WHAT THIS TASK INVOLVES:
Return each line of the listing in which the word "Immm" appears.

RECORDS FOR THIS EXERCISE:
_ _ _ _ _

{"formula": "MnFeNi6", "sg": "P4/mmm", "case": "-0.75% biaxial strain in the (001) plane", "xc": "PBE", "volume [Å³ per atom]": 11}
r²SCAN run on Ca2Pt2Ga3Sn(001) surface (Cm, No. 8), terminated by a half-occupied layer of Ga, with Pt beneath finished: electron work function = 3.71 eV
r²SCAN run on FeCoB(001) surface (Fmmm, No. 69), terminated by 2 Fe, with Co beneath finished: electron work function = 4.48 eV
r²SCAN run on CaMnIrGe2(101) surface (I-4m2, No. 119), Ca-terminated, with Ir beneath finished: electron work function = 2.51 eV
r²SCAN run on half-Heusler MgPtSb(110) surface (F-43m, No. 216), MgPtSb-terminated, with MgPtSb beneath finished: electron work function = 4.41 eV
r²SCAN run on Er5Au2Bi(101) surface (I4/mcm, No. 140), terminated by a half-occupied layer of Er, with Au beneath finished: electron work function = 3.15 eV
r²SCAN run on Dy2Pd2In (P4/mbm), (110) surface, ending in half a plane of In over Dy finished: electron work function = 3.85 eV
r²SCAN run on IrAu4Zn5(100) surface (P4/mmm, No. 123), terminated by Au (out of IrAu4), with 5 Zn beneath finished: electron work function = 4.19 eV
r²SCAN run on Y8SiSe4S3(10-11) surface (R-3m, No. 166), terminated by a half-occupied layer of Y, with 2 Y and SiSe2S beneath finished: electron work function = 3.17 eV
r²SCAN run on ordered TiGe0.25Si1.75(110) surface (P-1, No. 2), terminated by Ge (out of TiGe), with Ti (out of TiGe) and Si beneath finished: electron work function = 4.53 eV
r²SCAN run on Rh3PtGe4(001) surface (Pm, No. 6), Ge-terminated, with Rh, Rh, Ge, Ge and Pt beneath finished: electron work function = 4.50 eV
r²SCAN run on Ca3Pt4Si4(011) surface (Immm, No. 71), terminated by a half-occupied layer of Ca, with Ca and Pt beneath finished: electron work function = 2.76 eV
r²SCAN run on ZrRh3B (Pm-3m), (111) surface, ending in half a plane of B over ZrRh3 finished: electron work function = 4.96 eV
r²SCAN run on AlZr4N3(10-11) surface (P6_3/mmc, No. 194), Al-terminated, with Zr, Zr, N, ZrN, Al (out of AlZr), N, Zr (out of AlZr), Zr, Zr (out of ZrN), Zr, N, N, N and ZrN beneath finished: electron work function = 3.15 eV
r²SCAN run on Fe7Co(011) surface (Immm, No. 71), terminated by a half-occupied layer of Fe, with Fe and Co beneath finished: electron work function = 4.38 eV
r²SCAN run on rhombohedral trinickel diselenide(11-20) surface (R32, No. 155), Ni-terminated, with 2 Ni beneath finished: electron work function = 4.38 eV
r²SCAN run on La2Ir3Sb4 (Pnma), (101) surface, ending in La over LaSb, half a plane of Ir and Sb finished: electron work function = 3.02 eV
wurtzite GaN in P63mc, F on N's site, charge +1, spin 1/2, about Cs symmetry, nucleus: N with 4 Ga at 1.91 to 1.97 Å, 3.77 Å from the atom with the most spin, mean of 2 alike by HSE06 hybrid DFT (remark: this charge is never the stable one) => smallest-magnitude principal value of the ¹⁴N hyperfine tensor 6.11 MHz, ¹⁴N principal hyperfine coupling constant (middle by magnitude) 6.14 MHz, ¹⁴N hyperfine A-tensor eigenvalue with the largest absolute value 8.31 MHz, core-polarization contribution to the ¹⁴N isotropic hyperfine coupling constant -0.52 MHz
2H-AlN, C_Al defect, charge -2, spin 1/2, about Cs symmetry, nucleus: N with 1 C at 1.53 Å and 3 Al at 1.88 to 1.95 Å, 1.53 Å from the atom with the most spin, mean of 2 alike by HSE06 hybrid DFT (remark: this charge is never the stable one) => smallest-magnitude principal value of the ¹⁴N hyperfine tensor -1.79 MHz, ¹⁴N principal hyperfine coupling constant (middle by magnitude) -2.91 MHz, ¹⁴N hyperfine A-tensor eigenvalue with the largest absolute value 7.38 MHz, core-polarization contribution to the ¹⁴N isotropic hyperfine coupling constant -2.27 MHz
beta-Si3N4 in P6_3/m, C_i defect, charge 0, spin 1, about Cs symmetry, nucleus: N with 3 Si at 1.71 to 1.73 Å, 3.92 Å from the atom with the most spin by HSE06 hybrid DFT => smallest-magnitude principal value of the ¹⁴N hyperfine tensor 2.02 MHz, ¹⁴N principal hyperfine coupling constant (middle by magnitude) 2.05 MHz, ¹⁴N hyperfine A-tensor eigenvalue with the largest absolute value 3.36 MHz, core-polarization contribution to the ¹⁴N isotropic hyperfine coupling constant -0.30 MHz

_ _ _ _ _

TASK RESULT:
r²SCAN run on Ca3Pt4Si4(011) surface (Immm, No. 71), terminated by a half-occupied layer of Ca, with Ca and Pt beneath finished: electron work function = 2.76 eV
r²SCAN run on Fe7Co(011) surface (Immm, No. 71), terminated by a half-occupied layer of Fe, with Fe and Co beneath finished: electron work function = 4.38 eV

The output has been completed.